* Prompt
Below are the records; work out how many lines among them contain "learned", and write nothing besides that number.

* Supplied data
- monoclinic MgHg$_3$O$_2$S$_2$ (space group C2): DFT-PBEsol transverse sound velocity v$_t$ of the polycrystalline aggregate 1.279 km s⁻¹, Debye temperature Θ$_D$ from the average sound velocity 159.6 K
- orthorhombic Ta$_2$W$_3$Al$_6$ (space group Amm2): DFT-r2SCAN crystal density 10.40 g/cm³, nearest-neighbor distance averaged over all atoms 2.617 Å, lattice parameter a 2.738 Å, unit-cell parameter b 4.416 Å, cell parameter along the c axis 28.39 Å, average distance between Ta and its 13 nearest neighbours 2.876 Å
- tetragonal TaNb$_{14}$Mo (space group P4/mmm), neutral Va$_{Nb}$ center (site 4 of 5), 32-atom supercell: HSE12s electronic density of states near the Fermi level (within about 0.4 eV) 1.048 states/eV per atom
- (11$\bar{2}$0)-oriented hexagonal ZrNbAlC surface (space group P$\bar{6}$m2), slab thickness = 4.8 Å: SOGGA vacuum work function 3.51 eV
- (1 1 0)-oriented tetragonal Rh$_8$Cu surface (space group I4/mmm), slab thickness = 22.6 Å: DFT-r2SCAN calculated band gap 0.00 eV
- rhombohedral MoCo$_3$Si$_4$ (space group R3), Ga$_{Si}$ center (next to 6 Co, 1 Mo and 6 Si), on 1 of 16 sublattice sites: MACE-MPA-0 (machine-learned potential) substitutional energy 0.76 eV
- (11$\bar{2}$0)-oriented rhombohedral InAu$_2$Sb surface (space group R$\bar{3}$m), slab thickness = 6.3 Å: DFT-HSE06 (remark: doubtful: the cell's symmetry or starting geometry may have kept it from a lower structure) vacuum work function 4.77 eV
- (0 0 1)-oriented orthorhombic SrMgAg surface (space group Pnma), slab thickness = 8.8 Å: DFT-HSE06 vacuum work function 2.58 eV
- monoclinic Sr$_2$Ca$_3$LaTe$_6$ (space group C2/m), neutral Va$_{Te}$ center (next to 3 Ca and 3 Sr), 36-site supercell, all Δμ = 0 relative to the elemental phases: DFT-r2SCAN defect formation enthalpy ΔH$_f$ 4.59 eV
- cubic Sr2TiAlO6 (space group #225), neutral Ti vacancy (V_Ti), 40-site supercell, all Δμ = 0 relative to the elemental phases: DFT-PBEsol defect formation enthalpy ΔH$_f$ 16.47 eV
- (11$\bar{2}$0)-oriented rhombohedral Ca$_2$BiS surface (space group R$\bar{3}$m), slab thickness = 8.0 Å: r²SCAN+SOC (remark: doubtful) electronic density of states near the Fermi level (within about 0.2 eV) 0.402 states/eV per atom
- (3 1 1)-oriented fluorite-type PtIn$_2$ surface, slab thickness = 9.6 Å: N12 (remark: doubtful: it includes the strain energy of another functional's geometry) specific surface energy 1.08 J/m²
- tetragonal YRu$_2$Ga$_2$C (space group P4/mmm), neutral Y$_{Ru}$ center, 24-atom supercell: DFT-PBEsol electronic density of states near the Fermi level (within about 0.4 eV) 0.485 states/eV per atom
- (1 1 0)-oriented tetragonal ScNi$_2$Zn surface (space group P4/mmm), slab thickness = 4.4 Å: DFT-r2SCAN nearest-neighbor distance averaged over all atoms 2.457 Å, geometric slab thickness excluding atomic radii 2.556 Å, min. internuclear distance 2.428 Å
- (0001)-oriented rhombohedral Ti$_2$Pd$_2$Sn surface (space group R$\bar{3}$m), slab thickness = 14.2 Å: WC net magnetic moment μ 0.17 μ_B/atom
- monoclinic Mg$_2$HgZn$_3$S$_6$ (space group Cm), neutral Va$_{S}$ center (next to 1 Hg, 2 Mg and 1 Zn), 36-site supercell, all Δμ = 0 relative to the elemental phases: DFT-r2SCAN defect formation enthalpy ΔH$_f$ 2.52 eV
- tetragonal Al$_2$SnTe (space group I$\bar{4}$2d): DFT-HSE06 formation energy per atom -0.18 eV atom⁻¹
- AgSb3 (space group R-3m), (10-10) surface, 12.1 Å film: DFT-PBEsol vacuum work function 4.36 eV
- hcp Hf (space group P63/mmc), (0001) surface, 15.0 Å film: DFT-PBEsol electronic density of states near the Fermi level (within about 0.2 eV) 1.074 states/eV per atom
- tetragonal Sc$_4$AsTe$_3$ (space group I4/mmm): DFT-HSE06 (remark: doubtful: it includes the strain energy of another functional's geometry) formation energy per atom -1.34 eV atom⁻¹
- rhombohedral TlIn$_2$WO$_3$F$_3$ (space group R3): DFT-PBEsol average volume per atom 17.3 A^3/atom
- B11 TiAg (space group P4/nmm), Bi substituting for Ti, 1 in 16: DFT-PBEsol electronic density of states near the Fermi level (within about 0.4 eV) 0.627 states/eV per atom
- Ba5Mg (space group C2/m): PET-OMat-S (machine-learned potential) formation energy per atom 0.01 eV atom⁻¹
- MgTiF6 (space group R-3), Au substituting for Mg, 1 in 4: DFT-HSE06 calculated energy of the lowest unoccupied state relative to the highest occupied state 1.707 eV, M$_{tot}$ per cell 1 μ_B, maximum local spin moment 0.760 μ_B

* Answer section
2